• _Task details_
All lines from the one containing "[states/eV per atom]" through the final line of the entries are to be written out verbatim; no other line is to be included.

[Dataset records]
..........

First-principles data

Crystal & Theory & ORR overpotential [V] \\
\hline
Rh₃Pd/Ru(0001) under −0.8% strain & RPBE with the computational hydrogen electrode & 1.24 \\
Ir(111)-supported Rh layer & RPBE with the computational hydrogen electrode & 1.13 \\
Formula  Space group  Method  Density of states within about 0.2 eV of the Fermi level [states/eV per atom]
CoIrGe2Si2  R-3m  RPBE  0.412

Simulation summary

## SnZnCa (P63mc)
PET-MAD-S 1.6 (machine-learned potential) results
lowest ω_opt(Γ) (< 0 if imaginary): 87.58 1/cm

## Ta6C5 (C2/m)
r2SCAN+SOC results
formation energy per atom: -0.76 eV per atom

## Ca3SrGe4 (Cm), +1% uniaxial strain along [100]
GGA-PBEsol results
V/N: 25.2 Å³/atom

## wurtzite beryllium telluride (P63mc), +2.4% biaxial strain in the (0001) plane
N12-SX results
calculated E_gap: 2.91 eV
lab value: unstrained BeTe (zinc blende, F-43m): band gap 2.8 eV (300 K, indirect, optical reflection)

## HgBeS2 (Pmc21)
r2SCAN+D4 results
static dielectric constant κ: 13.0

## HfSiGe2O8 (P2/m)
DD-r2SCANH results
calculated lowest direct band-gap energy E_dir: 4.803 eV

## ZrTiSi2O8 (C222)
HSE results
calculated lowest direct band-gap energy E_dir: 3.904 eV

## CrTa3 (P4/mmm)
HSE results
remark: without LO-TO splitting
highest Γ-point phonon frequency: 275 1/cm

Calculated properties

[r²SCAN+U] Rb2Cu3CoF12 (C2/m, No. 12): net magnetization = 0.11 Bohr magnetons per atom
[r²SCAN+U] CaMn2O(PO4)2 (Pnma): net magnetization = 0.57 Bohr magnetons per atom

..........

• _Answer for the task_
Formula  Space group  Method  Density of states within about 0.2 eV of the Fermi level [states/eV per atom]
CoIrGe2Si2  R-3m  RPBE  0.412

Simulation summary

## SnZnCa (P63mc)
PET-MAD-S 1.6 (machine-learned potential) results
lowest ω_opt(Γ) (< 0 if imaginary): 87.58 1/cm

## Ta6C5 (C2/m)
r2SCAN+SOC results
formation energy per atom: -0.76 eV per atom

## Ca3SrGe4 (Cm), +1% uniaxial strain along [100]
GGA-PBEsol results
V/N: 25.2 Å³/atom

## wurtzite beryllium telluride (P63mc), +2.4% biaxial strain in the (0001) plane
N12-SX results
calculated E_gap: 2.91 eV
lab value: unstrained BeTe (zinc blende, F-43m): band gap 2.8 eV (300 K, indirect, optical reflection)

## HgBeS2 (Pmc21)
r2SCAN+D4 results
static dielectric constant κ: 13.0

## HfSiGe2O8 (P2/m)
DD-r2SCANH results
calculated lowest direct band-gap energy E_dir: 4.803 eV

## ZrTiSi2O8 (C222)
HSE results
calculated lowest direct band-gap energy E_dir: 3.904 eV

## CrTa3 (P4/mmm)
HSE results
remark: without LO-TO splitting
highest Γ-point phonon frequency: 275 1/cm

Calculated properties

[r²SCAN+U] Rb2Cu3CoF12 (C2/m, No. 12): net magnetization = 0.11 Bohr magnetons per atom
[r²SCAN+U] CaMn2O(PO4)2 (Pnma): net magnetization = 0.57 Bohr magnetons per atom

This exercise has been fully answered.